Give back the full listing exactly as it appears below.

**DATA SECTION**:
· · ·

Calculated properties

We ran r2SCAN+D3(BJ) on MoTaS4 (Pmma, no. 51) and found that its heat of formation is -1.16 eV per atom.
We ran hybrid DFT (HSE06) on NbSrNO2 (I4cm, no. 108) and found that its elastic stiffness coefficient c44 is 95.05 GPa, its Poisson's ratio (Voigt–Reuss–Hill average) is 0.199, its longitudinal acoustic velocity (polycrystalline average) is 6.337 km/s, its polycrystalline transverse sound velocity is 3.884 km/s and its θD^el is 538.2 K.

· · ·

**RESULT OF THE EXERCISE**:
Calculated properties

We ran r2SCAN+D3(BJ) on MoTaS4 (Pmma, no. 51) and found that its heat of formation is -1.16 eV per atom.
We ran hybrid DFT (HSE06) on NbSrNO2 (I4cm, no. 108) and found that its elastic stiffness coefficient c44 is 95.05 GPa, its Poisson's ratio (Voigt–Reuss–Hill average) is 0.199, its longitudinal acoustic velocity (polycrystalline average) is 6.337 km/s, its polycrystalline transverse sound velocity is 3.884 km/s and its θD^el is 538.2 K.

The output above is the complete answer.